▶ Requirement: Repeat each entry. Keep every line exactly as it is.

▶ Records:
--- --- ---

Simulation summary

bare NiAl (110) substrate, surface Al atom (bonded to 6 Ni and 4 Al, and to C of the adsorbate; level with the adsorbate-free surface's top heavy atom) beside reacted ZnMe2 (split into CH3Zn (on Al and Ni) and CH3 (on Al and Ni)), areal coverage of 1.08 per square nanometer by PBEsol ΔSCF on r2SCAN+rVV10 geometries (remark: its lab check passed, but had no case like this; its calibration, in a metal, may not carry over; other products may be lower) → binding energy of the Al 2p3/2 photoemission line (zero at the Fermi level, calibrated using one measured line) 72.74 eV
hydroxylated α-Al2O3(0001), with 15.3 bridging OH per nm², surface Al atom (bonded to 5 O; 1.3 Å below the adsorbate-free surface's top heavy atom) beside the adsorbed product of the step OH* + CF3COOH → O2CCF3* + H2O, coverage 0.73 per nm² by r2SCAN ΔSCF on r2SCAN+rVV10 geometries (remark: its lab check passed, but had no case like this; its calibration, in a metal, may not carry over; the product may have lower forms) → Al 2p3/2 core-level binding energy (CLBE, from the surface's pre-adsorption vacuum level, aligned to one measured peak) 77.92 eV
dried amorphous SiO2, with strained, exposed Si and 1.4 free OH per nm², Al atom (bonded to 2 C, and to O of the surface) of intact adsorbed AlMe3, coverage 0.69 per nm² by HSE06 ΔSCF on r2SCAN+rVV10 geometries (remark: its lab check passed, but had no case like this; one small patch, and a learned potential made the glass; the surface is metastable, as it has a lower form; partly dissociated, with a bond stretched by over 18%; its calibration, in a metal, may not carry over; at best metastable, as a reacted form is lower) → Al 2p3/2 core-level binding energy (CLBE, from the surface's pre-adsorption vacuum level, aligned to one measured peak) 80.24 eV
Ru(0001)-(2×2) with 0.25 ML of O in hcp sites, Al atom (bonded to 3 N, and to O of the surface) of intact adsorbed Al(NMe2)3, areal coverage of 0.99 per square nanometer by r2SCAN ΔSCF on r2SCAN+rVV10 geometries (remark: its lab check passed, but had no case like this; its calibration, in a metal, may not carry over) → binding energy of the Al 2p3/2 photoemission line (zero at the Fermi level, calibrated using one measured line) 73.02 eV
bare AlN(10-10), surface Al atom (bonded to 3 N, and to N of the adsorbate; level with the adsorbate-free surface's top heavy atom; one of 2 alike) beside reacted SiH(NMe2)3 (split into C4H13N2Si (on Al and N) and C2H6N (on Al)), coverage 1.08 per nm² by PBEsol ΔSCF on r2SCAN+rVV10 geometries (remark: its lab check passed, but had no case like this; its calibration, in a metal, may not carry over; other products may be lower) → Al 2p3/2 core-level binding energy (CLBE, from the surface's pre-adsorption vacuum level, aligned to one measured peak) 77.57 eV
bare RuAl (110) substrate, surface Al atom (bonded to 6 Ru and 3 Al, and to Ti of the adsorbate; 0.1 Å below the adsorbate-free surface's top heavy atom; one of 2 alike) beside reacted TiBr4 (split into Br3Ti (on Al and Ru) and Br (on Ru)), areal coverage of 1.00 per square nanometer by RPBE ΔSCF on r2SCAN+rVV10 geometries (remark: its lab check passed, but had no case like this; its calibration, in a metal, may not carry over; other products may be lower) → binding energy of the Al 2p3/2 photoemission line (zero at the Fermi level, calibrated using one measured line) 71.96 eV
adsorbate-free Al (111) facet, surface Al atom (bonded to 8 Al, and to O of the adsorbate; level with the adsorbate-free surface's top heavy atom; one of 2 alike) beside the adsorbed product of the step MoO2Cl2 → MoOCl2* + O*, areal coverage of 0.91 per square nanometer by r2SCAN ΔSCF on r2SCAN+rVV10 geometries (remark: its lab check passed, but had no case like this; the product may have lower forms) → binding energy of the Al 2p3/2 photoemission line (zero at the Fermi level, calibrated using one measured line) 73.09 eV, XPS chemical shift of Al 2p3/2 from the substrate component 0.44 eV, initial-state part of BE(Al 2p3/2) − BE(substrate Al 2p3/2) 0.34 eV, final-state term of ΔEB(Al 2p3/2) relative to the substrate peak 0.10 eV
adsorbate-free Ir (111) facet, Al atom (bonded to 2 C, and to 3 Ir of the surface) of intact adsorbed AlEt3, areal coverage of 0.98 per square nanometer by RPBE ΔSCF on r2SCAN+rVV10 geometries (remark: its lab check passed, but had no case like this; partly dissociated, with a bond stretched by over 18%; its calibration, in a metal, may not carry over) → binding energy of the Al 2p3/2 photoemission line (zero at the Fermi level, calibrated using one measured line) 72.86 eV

--- --- ---

▶ Written answer:
Simulation summary

bare NiAl (110) substrate, surface Al atom (bonded to 6 Ni and 4 Al, and to C of the adsorbate; level with the adsorbate-free surface's top heavy atom) beside reacted ZnMe2 (split into CH3Zn (on Al and Ni) and CH3 (on Al and Ni)), areal coverage of 1.08 per square nanometer by PBEsol ΔSCF on r2SCAN+rVV10 geometries (remark: its lab check passed, but had no case like this; its calibration, in a metal, may not carry over; other products may be lower) → binding energy of the Al 2p3/2 photoemission line (zero at the Fermi level, calibrated using one measured line) 72.74 eV
hydroxylated α-Al2O3(0001), with 15.3 bridging OH per nm², surface Al atom (bonded to 5 O; 1.3 Å below the adsorbate-free surface's top heavy atom) beside the adsorbed product of the step OH* + CF3COOH → O2CCF3* + H2O, coverage 0.73 per nm² by r2SCAN ΔSCF on r2SCAN+rVV10 geometries (remark: its lab check passed, but had no case like this; its calibration, in a metal, may not carry over; the product may have lower forms) → Al 2p3/2 core-level binding energy (CLBE, from the surface's pre-adsorption vacuum level, aligned to one measured peak) 77.92 eV
dried amorphous SiO2, with strained, exposed Si and 1.4 free OH per nm², Al atom (bonded to 2 C, and to O of the surface) of intact adsorbed AlMe3, coverage 0.69 per nm² by HSE06 ΔSCF on r2SCAN+rVV10 geometries (remark: its lab check passed, but had no case like this; one small patch, and a learned potential made the glass; the surface is metastable, as it has a lower form; partly dissociated, with a bond stretched by over 18%; its calibration, in a metal, may not carry over; at best metastable, as a reacted form is lower) → Al 2p3/2 core-level binding energy (CLBE, from the surface's pre-adsorption vacuum level, aligned to one measured peak) 80.24 eV
Ru(0001)-(2×2) with 0.25 ML of O in hcp sites, Al atom (bonded to 3 N, and to O of the surface) of intact adsorbed Al(NMe2)3, areal coverage of 0.99 per square nanometer by r2SCAN ΔSCF on r2SCAN+rVV10 geometries (remark: its lab check passed, but had no case like this; its calibration, in a metal, may not carry over) → binding energy of the Al 2p3/2 photoemission line (zero at the Fermi level, calibrated using one measured line) 73.02 eV
bare AlN(10-10), surface Al atom (bonded to 3 N, and to N of the adsorbate; level with the adsorbate-free surface's top heavy atom; one of 2 alike) beside reacted SiH(NMe2)3 (split into C4H13N2Si (on Al and N) and C2H6N (on Al)), coverage 1.08 per nm² by PBEsol ΔSCF on r2SCAN+rVV10 geometries (remark: its lab check passed, but had no case like this; its calibration, in a metal, may not carry over; other products may be lower) → Al 2p3/2 core-level binding energy (CLBE, from the surface's pre-adsorption vacuum level, aligned to one measured peak) 77.57 eV
bare RuAl (110) substrate, surface Al atom (bonded to 6 Ru and 3 Al, and to Ti of the adsorbate; 0.1 Å below the adsorbate-free surface's top heavy atom; one of 2 alike) beside reacted TiBr4 (split into Br3Ti (on Al and Ru) and Br (on Ru)), areal coverage of 1.00 per square nanometer by RPBE ΔSCF on r2SCAN+rVV10 geometries (remark: its lab check passed, but had no case like this; its calibration, in a metal, may not carry over; other products may be lower) → binding energy of the Al 2p3/2 photoemission line (zero at the Fermi level, calibrated using one measured line) 71.96 eV
adsorbate-free Al (111) facet, surface Al atom (bonded to 8 Al, and to O of the adsorbate; level with the adsorbate-free surface's top heavy atom; one of 2 alike) beside the adsorbed product of the step MoO2Cl2 → MoOCl2* + O*, areal coverage of 0.91 per square nanometer by r2SCAN ΔSCF on r2SCAN+rVV10 geometries (remark: its lab check passed, but had no case like this; the product may have lower forms) → binding energy of the Al 2p3/2 photoemission line (zero at the Fermi level, calibrated using one measured line) 73.09 eV, XPS chemical shift of Al 2p3/2 from the substrate component 0.44 eV, initial-state part of BE(Al 2p3/2) − BE(substrate Al 2p3/2) 0.34 eV, final-state term of ΔEB(Al 2p3/2) relative to the substrate peak 0.10 eV
adsorbate-free Ir (111) facet, Al atom (bonded to 2 C, and to 3 Ir of the surface) of intact adsorbed AlEt3, areal coverage of 0.98 per square nanometer by RPBE ΔSCF on r2SCAN+rVV10 geometries (remark: its lab check passed, but had no case like this; partly dissociated, with a bond stretched by over 18%; its calibration, in a metal, may not carry over) → binding energy of the Al 2p3/2 photoemission line (zero at the Fermi level, calibrated using one measured line) 72.86 eV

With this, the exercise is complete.